→ **Task directions**: Look through the records and copy each line with the string "states" in it.

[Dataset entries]
────────────────────────────────────────
{"formula": "Pb4Cd3SnSe8", "sg": "Pm", "case": "neutral Se vacancy (site 5 of 8), 32-atom cell", "xc": "HSE12s", "calculated largest spacing between adjacent energy levels near the Fermi level [eV]": 0.761, "calculated E_LUMO − E_HOMO [eV]": 0.761}
{"formula": "AuSn3Sb", "sg": "P1", "case": "neutral O interstitial, 30-atom cell, from the pure elements", "xc": "DFT (r2SCAN)", "remark": "doubtful: it includes the strain energy of another functional's geometry", "ΔE_f [eV]": -1.8}
{"formula": "TaFe2Ni9", "sg": "P4/mmm", "case": "neutral Fe vacancy, 48-atom cell", "xc": "DFT (r2SCAN)", "average nearest-neighbor outward relaxation at the defect site [Å]": -0.027, "largest displacement magnitude among host-lattice atoms [Å]": 0.048}
{"formula": "(111)-oriented Ti₆In₂N surface", "sg": "No. 225", "case": "19.1-Å-thick slab", "xc": "DFT (r2SCAN)", "DOS near E_F (about ±0.2 eV) [states/eV per atom]": 1.208}
{"formula": "ZrRh₆Ge₄", "sg": "No. 187", "case": "Ge-site Sn (6-fold site), Sn doping level: 8.33%", "xc": "DFT (r2SCAN)", "a-axis lattice constant [Å]": 7.173, "lattice constant c [Å]": 3.764, "mean distance between the dopant and its 6 nearest neighbours [Å]": 2.602, "lattice volume change on a per-atom basis [%]": 1.603}
{"formula": "AlB2N3", "sg": "Pm", "case": "neutral Al vacancy (site 2 of 2), 48-atom cell", "xc": "DFT-PBEsol", "total magnetic moment per cell [μ_B]": 1, "maximum local spin moment [μ_B]": 0.258}
{"formula": "(101)-oriented Au₅Ag₄Ge surface", "sg": "No. 123", "case": "5.7-Å-thick slab", "xc": "r2SCAN+SOC", "E_vac − E_F [eV]": 4.8}
{"formula": "Ba2ZnSi2O7", "sg": "C2/c", "xc": "hybrid DFT (HSE06)", "calculated largest spacing between adjacent energy levels near the Fermi level [eV]": 5.889, "calculated E_LUMO − E_HOMO [eV]": 5.889}
{"formula": "Bi6Se4S2Te3", "sg": "P-1", "xc": "PET-OMat-S+D3(BJ) (machine-learned potential)", "volume [Å³ per atom]": 29}
{"formula": "ZrVAg", "sg": "No. 129", "case": "vanadium-site W, 1 of 8 replaced", "xc": "r2SCAN+SOC", "DOS near E_F (about ±0.4 eV) [states/eV per atom]": 0.836}
{"formula": "PtZn₇", "sg": "No. 225", "case": "Pt-site Pd, Pd doping level: 25%", "xc": "hybrid DFT (HSE06)", "DOS near E_F (about ±0.4 eV) [states/eV per atom]": 0.201}
{"formula": "Ca2Pd2Cu", "sg": "C2/m", "case": "Pt substituting for Pd, 1 in 12", "xc": "r2SCAN+rVV10", "DOS near E_F (about ±0.4 eV) [states/eV per atom]": 0.336}
{"formula": "Au₅Al", "case": "film, in (10-10) orientation,, ~13 Å slab cut parallel to {11-20} of the hexagonal parent structure, with Hg occupying the outermost Au sites", "xc": "DFT-PBEsol", "DOS near E_F (about ±0.2 eV) [states/eV per atom]": 0.324}
{"formula": "(010)-oriented Ti₃C₂N surface", "sg": "No. 71", "case": "4.3-Å-thick slab", "xc": "DFT (LDA)", "E_vac − E_F [eV]": 3.8}
{"formula": "MgTl2Cl4", "sg": "C2/m", "xc": "DFT (r2SCAN)", "formation energy from the elements [eV atom⁻¹]": -1.6}
{"formula": "ScRu2P2", "sg": "I4/mmm", "case": "neutral Ru vacancy, 25-atom cell, from the pure elements", "xc": "rev-vdW-DF2", "remark": "doubtful: it includes the strain energy of another functional's geometry", "ΔE_f [eV]": 1.3}
{"formula": "Sr2FeReO6", "sg": "I4/m", "case": "(100) surface, 8.3 Å film", "xc": "DFT (r2SCAN)", "remark": "doubtful", "E_vac − E_CBM [eV]": 3.9}
{"formula": "MgPd₂As", "case": "film, in (001) orientation,, ca. 8 Å thick, in the ordered crystal's own setting, outermost Mg sites occupied by Cd", "xc": "DFT-PBEsol", "E_vac − E_F [eV]": 4.7}
{"formula": "WMo2VS8", "sg": "P-6m2", "case": "neutral S vacancy (site 4 of 4), 36-atom cell", "xc": "rVV10", "DOS near E_F (about ±0.4 eV) [states/eV per atom]": 0.188, "spin polarization around the Fermi energy [%]": 3.44, "total magnetic moment per cell [μ_B]": 1.266, "maximum local spin moment [μ_B]": 0.347}
{"formula": "(010)-oriented Sc₆GeSe₂S₃ surface", "sg": "No. 12", "case": "11.2-Å-thick slab", "xc": "hybrid DFT (HSE06)", "E_vac − E_F [eV]": 3.0}
{"formula": "LiZn2AlO4", "sg": "I-42m", "case": "Pb substituting for Al, 1 in 5", "xc": "DFT-PBEsol", "substitutional energy [eV]": 6.4}
{"formula": "ordered W₀.₆₂₅Mo₀.₃₇₅", "sg": "No. 155", "case": "neutral Mo vacancy, W-rich environment, 32 atoms per supercell", "xc": "MACE-MPA-0 (machine-learned potential)", "ΔE_f [eV]": 3.7}
{"formula": "TiNbC", "sg": "R3m", "case": "P substituting for C (site 2 of 2), 1 in 8", "xc": "hybrid DFT (HSE06)", "DOS near E_F (about ±0.4 eV) [states/eV per atom]": 0.459}
{"formula": "Sr₂RhPtN", "sg": "No. 123", "xc": "revTPSS", "remark": "doubtful: it includes the strain energy of another functional's geometry", "formation energy from the elements [eV atom⁻¹]": -0.5}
────────────────────────────────────────
→ **Task response**:
{"formula": "(111)-oriented Ti₆In₂N surface", "sg": "No. 225", "case": "19.1-Å-thick slab", "xc": "DFT (r2SCAN)", "DOS near E_F (about ±0.2 eV) [states/eV per atom]": 1.208}
{"formula": "ZrVAg", "sg": "No. 129", "case": "vanadium-site W, 1 of 8 replaced", "xc": "r2SCAN+SOC", "DOS near E_F (about ±0.4 eV) [states/eV per atom]": 0.836}
{"formula": "PtZn₇", "sg": "No. 225", "case": "Pt-site Pd, Pd doping level: 25%", "xc": "hybrid DFT (HSE06)", "DOS near E_F (about ±0.4 eV) [states/eV per atom]": 0.201}
{"formula": "Ca2Pd2Cu", "sg": "C2/m", "case": "Pt substituting for Pd, 1 in 12", "xc": "r2SCAN+rVV10", "DOS near E_F (about ±0.4 eV) [states/eV per atom]": 0.336}
{"formula": "Au₅Al", "case": "film, in (10-10) orientation,, ~13 Å slab cut parallel to {11-20} of the hexagonal parent structure, with Hg occupying the outermost Au sites", "xc": "DFT-PBEsol", "DOS near E_F (about ±0.2 eV) [states/eV per atom]": 0.324}
{"formula": "WMo2VS8", "sg": "P-6m2", "case": "neutral S vacancy (site 4 of 4), 36-atom cell", "xc": "rVV10", "DOS near E_F (about ±0.4 eV) [states/eV per atom]": 0.188, "spin polarization around the Fermi energy [%]": 3.44, "total magnetic moment per cell [μ_B]": 1.266, "maximum local spin moment [μ_B]": 0.347}
{"formula": "TiNbC", "sg": "R3m", "case": "P substituting for C (site 2 of 2), 1 in 8", "xc": "hybrid DFT (HSE06)", "DOS near E_F (about ±0.4 eV) [states/eV per atom]": 0.459}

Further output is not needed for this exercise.